Work to be completed
Each line of the listing where the string "deposited" appears is to be identified and copied.

Records supplied
Formula  Space group  Theory  Result
RbTiMoWO6  P1  ML-r2SCAN+U  electron effective mass 7 m_e
cubic Cr6SnSi  No. 200  ML-DFT (r2SCAN)  bulk modulus 83 GPa
Ga3Au5  Cmmm  ML-DFT (r2SCAN)  estimated band-gap energy 0.0 eV
(10-2)-oriented monoclinic LaInBiAs surface  No. 11  ML-DFT-LDA  surface energy 0.7 J m⁻²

At the ML-r2SCAN+rVV10 level, 1L-GeS supported on Ti(0001) shows a work of separation without relaxation of 5.5 J m-2.

At the ML-r2SCAN+rVV10 level, 1L-ZrS3 supported on Ta(110) shows a work of separation without relaxation of 6.0 J m-2.

At the ML-r2SCAN+rVV10 level, 1L-Sb2Te3 supported on TiTe2 shows a work of separation without relaxation of 0.3 J m-2.

According to ML-r2SCAN+rVV10, 1L-GaSe supported on Fe(100) has a work of separation without relaxation of 1.8 J m-2.

According to ML-r2SCAN+rVV10, 1L-ZrSe2 supported on Ir(111) has a work of separation without relaxation of 1.4 J m-2.

According to ML-r2SCAN+rVV10, monolayer antimonene on AuAl2(111) has a work of separation without relaxation of 0.9 J m-2.

At the ML-r2SCAN+rVV10 level, 1L-h-BN supported on 1T-TaS2 shows a work of separation without relaxation of 0.3 J m-2.

According to ML-r2SCAN+rVV10, monolayer GaS on Ta(111) has a work of separation without relaxation of 5.8 J m-2.

At the ML-r2SCAN+rVV10 level, 1L-SnS supported on Ir(100) shows a work of separation without relaxation of 2.9 J m-2.

At the ML-r2SCAN+rVV10 level, 1L-MoSSe (Se side down) supported on Sb(01-12) shows a work of separation without relaxation of 0.4 J m-2.

At the ML-r2SCAN+rVV10 level, 1L-GeSe supported on Os(10-10) shows a work of separation without relaxation of 3.7 J m-2.

According to ML-r2SCAN+rVV10, 1L-BiOI supported on Y(0001) has a work of separation without relaxation of 1.3 J m-2.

| Compound | Symmetry | Method | Result |
|---|---|---|---|
| LaLuO3 | Pnma | ML-r2SCAN | mean linear thermal expansion at 300 K 7.5 ppm/K |
| LaNbO₄ (lanthanum niobate) | No. 15 | ML-r2SCAN, quasi-harmonic to first order | mean linear thermal expansion at 300 K by r2SCAN 11.8 10⁻⁶/K |
| MgZrN₂ | No. 141 | ML-r2SCAN, quasi-harmonic to first order | mean linear thermal expansion at 300 K by r2SCAN 9.3 10⁻⁶/K |
| NbSb | I41md | ML-r2SCAN | mean linear thermal expansion at 300 K 7.0 ppm/K |
| ZrTi₂C | No. 139 | ML-r2SCAN | mean linear thermal expansion at 300 K 5.9 ppm/K |
| Mg₂₃Ti₆Zn₄CdAg₅ | No. 164 | ML-r2SCAN, quasi-harmonic to first order | mean linear thermal expansion at 300 K by r2SCAN 16.6 10⁻⁶/K |
| Sr₂CuGe₂ | No. 12 | ML-r2SCAN, quasi-harmonic to first order | mean linear thermal expansion at 300 K by r2SCAN 16.2 10⁻⁶/K |
| Ca₈La₇Bi₈InSe₃₂ | No. 8 | ML-r2SCAN, quasi-harmonic to first order | mean linear thermal expansion at 300 K by r2SCAN 12.8 10⁻⁶/K |
| Mg₂RhAu₃ | No. 166 | ML-r2SCAN, quasi-harmonic to first order | mean linear thermal expansion at 300 K by r2SCAN 13.6 10⁻⁶/K |
| Ag₂Y₂Mg₂InPd | No. 115 | ML-r2SCAN, quasi-harmonic to first order | mean linear thermal expansion at 300 K by r2SCAN 16.8 10⁻⁶/K |
| SrIrTeO₆ | No. 149 | ML-r2SCAN, quasi-harmonic to first order | mean linear thermal expansion at 300 K by r2SCAN 6.4 10⁻⁶/K |
| Ni₃RuGe₂ | No. 26 | ML-r2SCAN, quasi-harmonic to first order | mean linear thermal expansion at 300 K by r2SCAN 11.2 10⁻⁶/K |
| TiFe2CoSi2 | Pnma | ML-r2SCAN | mean linear thermal expansion at 300 K 9.0 ppm/K |
| Hf2NbGe | P4/mmm | ML-r2SCAN | mean linear thermal expansion at 300 K 7.7 ppm/K |
| Na₂Cu₄S₃ | No. 12 | ML-r2SCAN | mean linear thermal expansion at 300 K 23.4 ppm/K |
| HfTa₂Co₂CuInSn₂ | No. 156 | ML-r2SCAN, quasi-harmonic to first order | mean linear thermal expansion at 300 K by r2SCAN 7.5 10⁻⁶/K |
| AgSe | No. 160 | ML-r2SCAN+rVV10 | mean linear thermal expansion at 300 K 9.7 ppm/K |
| Nb₁₀Ge₇ | No. 162 | ML-r2SCAN, quasi-harmonic to first order | mean linear thermal expansion at 300 K by r2SCAN 8.0 10⁻⁶/K |
| Mn₃Pd₅ | No. 65 | ML-r2SCAN | mean linear thermal expansion at 300 K 13.1 ppm/K |
| Cu2Ru2O5 | Pna21 | ML-r2SCAN | mean linear thermal expansion at 300 K 6.5 ppm/K |
| ErMnGe | Pnma | ML-r2SCAN | mean linear thermal expansion at 300 K 12.0 ppm/K |
| Mg₂VRh₅B₂ | No. 127 | ML-r2SCAN, quasi-harmonic to first order | mean linear thermal expansion at 300 K by r2SCAN 9.0 10⁻⁶/K |
| NaBr (sodium bromide) | No. 225 | ML-r2SCAN+rVV10, quasi-harmonic to first order | mean linear thermal expansion at 300 K by r2SCAN 34.7 10⁻⁶/K |
| VCoSi | No. 11 | ML-r2SCAN | mean linear thermal expansion at 300 K 7.9 ppm/K |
# Estimates from a network trained on simulations for materials that may not exist

C2/c LiTa3O8 (010) deposited on Pbam lead zirconate (001) was studied in ML-r2SCAN+rVV10 with HSE06 band edges, where its valence offset (film less substrate) equals -1.43 eV.
Within ML-r2SCAN+rVV10 with HSE06 band edges, R-3m barium hexafluorosilicate (11-20) deposited on Fm-3m sodium selenide (110), fit 3 is found to have a valence offset (film less substrate) of -5.13 eV.
SrIrSn [I41md] was studied in ML-r2SCAN+rVV10, where its plasma frequency equals 3.14 eV.
Al2S2Se [Imm2] was studied in ML-r2SCAN+rVV10 (remark: without LO-TO splitting), where its top optical phonon equals 494 cm⁻¹.
the Sr0.5Pb0.5Zr0.75Hf0.25O3/Ca0.5Pb0.5Hf0.25Ge0.75O3 heterojunction grown on NaNbO3(001) was studied in an ML model of a dielectric-dependent hybrid + SOC (remark: this method failed a lab check), where its hole barrier from the first layer into the second equals 0.02 eV.
Within ML-r2SCAN, amorphous SiO2/HfO2 with an oxide layer of 50% Ge and 50% Sc, at 10.9×10¹⁴ cations/cm² (remark: a learned potential made the glass; this method failed a lab check; the HfO2 is largely crystalline) is found to have a threshold shift of -0.090 V.
Within ML-r2SCAN, a-HfO2 covered by AlMg (remark: a learned potential made the glass) is found to have a unrelaxed work of separation of 1.97 J/m².
InAs/In0.0625Al0.9375As on In0.3125Al0.6875P(001) was studied in ML-HSE06 + SOC (remark: this method failed a lab check), where its electron barrier from the first layer into the second equals 0.69 eV.
Within ML-r2SCAN+rVV10, copper (111) bonded to nickel germanide (011) (remark: this method failed a lab check) is found to have a work of separation of 2.51 J/m².
Within ML-r2SCAN with hybrid band edges, a-Sm0.9Al0.1O1.5 on silicon (remark: a learned potential made the glass; this method failed a lab check; 4f levels left out) is found to have an electron barrier of 1.67 eV.
In0.625Ga0.375As/Hg0.5625Mg0.4375S on InP(110) was studied in ML-HSE06 + SOC (remark: this method failed a lab check), where its electron barrier from the first layer into the second equals -0.06 eV.
Within ML-r2SCAN, In2O3–Ga2O3–ZnO–MgO glass (40.9 mol% In2O3, 33 mol% Ga2O3, 15.7 mol% ZnO, 10.4 mol% MgO) (remark: a learned potential made the glass) is found to have a static dielectric constant of 13.9.
AlSi3C3N [P3m1] was studied in ML-HSE06, where its energy of formation equals -0.55 eV per atom.
Co_Sc in scandium niobate [P2/c] was studied in an ML model of the study of a defect (r2SCAN, against HSE06's band edges) (remark: further charges may be stable), where its defect's formation energy in mid-gap, under the growth that favours it equals 0.52 eV.
Si0.34Al0.24Zr0.23B0.19O0.82N0.64 glass was studied in ML-r2SCAN+rVV10 (remark: a learned potential made the glass), where its formation energy equals -2.22 eV/atom.
Within ML-r2SCAN, Rb5BiMgHf5O16 [C2221] is found to have a bulk modulus of 122 GPa.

Estimates, from a fitted model

# ML-estimated energy gap [eV]; ML-estimated hardness [GPa]
LaY3O6, 5.52 7.8
PCa5Te8, 1.22 1.84
Rb4Au4Si19, 1.04 5.2
CuCS0.7O0.3NI0.04, 3.73 2.60
Cs3Rh2O7F2, 1.44 2.18
AlGeS3, 2.88 3.29
TbSbO4, 4.09 7.1
Ba0.7Eu0.3Te, 2.28 1.35
Cd4CoSi2B3O14, 3.63 7.2
Y4InSbS9, 1.96 3.29
Lu0.58Yb0.42VO4, 3.63 8.2
CsMnAs0.99Sb0.01, 1.05 2.05
C6H1.2Ag2.8FeO3, 2.68 2.74
tetragonal K2CaRu2O7 (I4/mmm, #139), 0.86 5.3
GaN0.99Sb0.01, 2.99 15.8
Cs4As3S7O, 2.40 0.92
Li2HfTe3, 0.91 1.43
Ga5P2.9As0.1Se2S, 2.13 5.3
Nd0.62Pr0.38Sc3B4O12, 5.98 8.9
trigonal Hg0.9Mg0.1S (P3221, #154), 1.88 1.12
Sr2BrClN2, 3.39 1.49
Mn0.4Zn0.6Ga2Se4, 2.42 2.95
Cs2SnBr2.43Cl3.57, 3.80 0.69
monoclinic Ag2S0.92Se0.08 (P21/c, #14), 1.04 0.329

A fitted model's guesses for materials that may not exist (not first-principles results)

formula & symmetry & case & method & remark & result \\
\hline
I dissolved in W at 700 K & - & - & ML-DFT-r2SCAN & - & grain boundary segregation free energy -2.35 eV \\
La$_6$MoO$_{12}$ & #148 & Mo$_\text{i}$ & ML-DFT-HSE06 & further charges may be stable & (+/0) CTL above the VBM 3.37 eV \\
YScO3 & Ibca & Cl on O's site & ML-DFT-HSE06 & further charges may be stable & (+/0) CTL above the VBM 4.76 eV \\
Pnma PtGe(011) on Fddd Ag2SeO4(001) & - & - & ML-r2SCAN+rVV10 with HSE06 band edges & this method failed a lab check & electron Schottky barrier 0.40 eV \\
Cs$_2$ZrSnS$_4$ & #13 & (10$\bar{1}$) surface & ML-r2SCAN+rVV10 & - & ionization energy 3.38 eV \\
Li$_2$CdSiTeS$_3$ & #8 & - & ML-DFT-HSE06 & - & high-frequency relative permittivity 4.96 \\
amorphous B81K19 oxide & - & - & ML-DFT-r2SCAN & a learned potential made the glass & static dielectric constant ε$_0$ 5.03 \\
ordered TlBr$_{0.25}$Cl$_{0.75}$ & #221 & - & ML-r2SCAN+rVV10 & - & predicted band-gap energy 2.20 eV \\
CaOsGe$_3$ & #107 & - & ML-DFT-PBEsol & - & incompressibility 99 GPa \\
Ga–Te–Se glass (7 at.% Ga, 12 at.% Te and 81 at.% Se) & - & - & ML-r2SCAN+rVV10 & a learned potential made the glass & Young's modulus (Y) 14.9 GPa \\
MnCu$_3$Au$_2$ & #70 & (001) surface & ML-DFT-r2SCAN & - & surface formation energy 1.35 J/m² \\
Ba$_2$As$_7$Cl & #11 & (100) surface, from the bulk band edges & ML-r2SCAN+rVV10 & - & ionization energy 4.60 eV \\
I4/mcm Ba3SiO5(112) on F-43m SiGe(110) & - & - & ML-r2SCAN+rVV10 & this method failed a lab check & W$_{sep}$ 0.78 J/m² \\
Ca$_2$(O$_2$)Cl$_2$ & #12 & - & ML-r2SCAN+rVV10 & - & electron effective mass m* 1.75 m₀ \\
Sr$_2$LaPaAs$_4$ & #10 & - & ML-r2SCAN+rVV10 & - & hole effective mass m$_h$* 0.59 m₀ \\
Ti$_5$Fe$_4$Hg$_2$ & #139 & - & ML-DFT-r2SCAN & - & ΔE$_f$ -0.12 eV atom⁻¹ \\
cubic Ti$_3$AlC(110)/cubic ScAl$_3$(110) stack & - & - & ML-r2SCAN+rVV10 & this method failed a lab check & W$_{sep}$ 3.81 J/m² \\
a-Al$_2$O$_3$/LiW interface, with 7 interfacial O atoms per nm² & - & - & ML-DFT-r2SCAN & a learned potential made the glass; this method failed a lab check & effective work function (EWF) 3.53 eV \\
Rb6CaBr8 & Fm-3m & - & ML-r2SCAN+rVV10 & - & hole effective mass m$_h$* 7.9 m₀ \\
Sn$_3$SbAs & #11 & - & ML-r2SCAN+rVV10 & - & ΔE$_f$ 0.00 eV atom⁻¹ \\
ordered Mg$_{0.125}$Zn$_{0.875}$V$_2$Bi & #41 & (131) surface & ML-r2SCAN+rVV10 & - & work function φ 4.09 eV \\
lanthanum orthoantimonate & #30 & - & ML-r2SCAN, quasi-harmonic to first order & - & direction-averaged linear expansion coefficient α$_L$(300 K) computed with the r2SCAN functional 5.7 ppm/°C \\
TiV$_3$C & #62 & (105) surface & ML-DFT-r2SCAN & - & surface formation energy 2.74 J/m² \\
Pd(111)/ilmenite-type ZnTiO$_3$(10$\bar{1}$4) & - & - & ML-r2SCAN+rVV10 with HSE06 band edges & - & electron Schottky barrier 1.91 eV \\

Estimates, from a fitted model

Columns: ML-estimated band gap [eV]; ML-estimated modulus of compression [GPa]
CsK₀.₆Rb₁.₄SiF₇, 9.2, 26.7
Ga₃Na₇Se₈, 2.7, 26.0
Ag₆Eu₄S₁₃Si₃, 2.3, 50
Ta1.8P0.2NiO6, 3.7, 216
HgIn0.6Ga3.4As4Se (R3m), 0.8, 66
Br₆Rb₃Tl, 2.4, 12.5
Cs₃DyP₀.₂V₁.₈O₈, 3.5, 43.3
CaZrBi₀.₁₅B₁.₈₅O₆, 4.8, 132
Zr₀.₀₉Zn₀.₉₁O, 3.4, 138
tetragonal In₂KP₂ (I4/mmm, No. 139), 1.2, 39.1
NaSnSbS5, 1.9, 25.2
rhombohedral S₃SnZn (R3̄, No. 148), 2.4, 40.0
orthorhombic BBrMg₂N₂ (Pbca, No. 61), 4.6, 63
As₄Na₆Nb, 1.4, 26.4
Ti(WO4)2, 3.4, 79
AlBrHg₃S₄, 2.4, 35.2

Estimates, from a fitted model

Columns: ML-estimated E_g [electronvolts]; ML-estimated enthalpy of formation [eV/atom]
Ag2S0.91Se0.09 = 1.1 -0.12
Pb0.3Cd1.7CuP2O8 = 3.0 -2.02
Cs2ZnF4 = 7.5 -2.91
K6Ba2Sn3I20Br2 = 1.6 -1.20
Cd0.96Cr0.04O = 2.5 -1.37
BaB2ZnO5 = 4.5 -2.70
Co2ScSbO6 = 2.4 -2.11
NaSc7S11 = 2.2 -2.12
W0.99Gd0.01O3 = 2.8 -2.20
Cu1.46Ag0.54ZnSnSe4 = 1.0 -0.47
Li1.2Na0.8HfO3 = 5.7 -2.99
La0.95Ce0.05Ta3O9 [C2221] = 3.9 -3.30
CsMn0.97Mg0.03Bi [P4/nmm] = 0.45 -0.34
Al2SeO2 = 3.9 -2.66
InHg4P4.42Br1.58 = 1.5 -0.26
Rb2Na3Sb2TeS6 = 2.0 -0.94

Properties predicted by machine learning for known or invented materials (not calculations):

At the ML-r²SCAN level, La$_2$Co$_4$CuSb$_3$ (P$\bar{4}$m2) shows an absorption cross section per particle volume (C$_{abs}$/V) for a small sphere immersed in water, 700 to 1350 nm of 5.79 μm²/μm³.

At the ML-r²SCAN level, ThPdAs$_2$ (Cmcm) shows an absorption cross section per particle volume (C$_{abs}$/V) for a small sphere immersed in water, 700 to 1350 nm of 5.55 μm²/μm³.

At the ML-r²SCAN level, YScCu$_2$ (P4/mmm) shows an absorption cross section per particle volume (C$_{abs}$/V) for a small sphere immersed in water, 700 to 1350 nm of 7.82 μm²/μm³.

According to ML-r²SCAN, Ni$_2$BPd (P6$_3$/mmc) has an absorption cross section per particle volume (C$_{abs}$/V) for a small sphere immersed in water, 700 to 1350 nm of 4.43 μm²/μm³.

According to ML-r2SCAN+rVV10, La$_2$YHfAs$_4$ (P2/m) has an absorption cross section per particle volume (C$_{abs}$/V) for a small sphere immersed in water, 700 to 1350 nm of 5.94 μm²/μm³.

According to ML-r²SCAN, Nb$_{12}$Ga$_{12}$Ni$_5$Sn$_6$ (P6$_4$22) has an absorption cross section per particle volume (C$_{abs}$/V) for a small sphere immersed in water, 700 to 1350 nm of 3.86 μm²/μm³.

At the ML-r²SCAN level, PtNb5Re6 (Immm) shows an absorption cross section per particle volume (C$_{abs}$/V) for a small sphere immersed in water, 700 to 1350 nm of 3.42 μm²/μm³.

At the ML-r²SCAN level, ScCo$_2$B$_3$ (Cmcm) shows an absorption cross section per particle volume (C$_{abs}$/V) for a small sphere immersed in water, 700 to 1350 nm of 4.18 μm²/μm³.

At the ML-r²SCAN level, SrSc$_5$N$_6$ (C2/m) shows an absorption cross section per particle volume (C$_{abs}$/V) for a small sphere immersed in water, 700 to 1350 nm of 12.1 μm²/μm³.

According to ML-r²SCAN, MgZrIn (P6$_3$/mmc) has an absorption cross section per particle volume (C$_{abs}$/V) for a small sphere immersed in water, 700 to 1350 nm of 5.10 μm²/μm³.

At the ML-r²SCAN level, Nb4CuNi4Rh3Au4 (Amm2) shows an absorption cross section per particle volume (C$_{abs}$/V) for a small sphere immersed in water, 700 to 1350 nm of 2.83 μm²/μm³.

At the ML-r²SCAN level, Ti$_7$Ge$_4$As$_4$Ru$_6$ (I4/m) shows an absorption cross section per particle volume (C$_{abs}$/V) for a small sphere immersed in water, 700 to 1350 nm of 4.18 μm²/μm³.

According to ML-r²SCAN, TiWN3 (Cm) has an absorption cross section per particle volume (C$_{abs}$/V) for a small sphere immersed in water, 700 to 1350 nm of 5.31 μm²/μm³.

At the ML-r²SCAN level, La$_2$MgPd$_2$ (C2/c) shows an absorption cross section per particle volume (C$_{abs}$/V) for a small sphere immersed in water, 700 to 1350 nm of 5.31 μm²/μm³.

At the ML-r²SCAN level, Y$_2$Hg$_3$Ga (Pmm2) shows an absorption cross section per particle volume (C$_{abs}$/V) for a small sphere immersed in water, 700 to 1350 nm of 6.00 μm²/μm³.

At the ML-r²SCAN level, In$_2$Si (P2$_1$/m) shows an absorption cross section per particle volume (C$_{abs}$/V) for a small sphere immersed in water, 700 to 1350 nm of 3.05 μm²/μm³.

The answer
C2/c LiTa3O8 (010) deposited on Pbam lead zirconate (001) was studied in ML-r2SCAN+rVV10 with HSE06 band edges, where its valence offset (film less substrate) equals -1.43 eV.
Within ML-r2SCAN+rVV10 with HSE06 band edges, R-3m barium hexafluorosilicate (11-20) deposited on Fm-3m sodium selenide (110), fit 3 is found to have a valence offset (film less substrate) of -5.13 eV.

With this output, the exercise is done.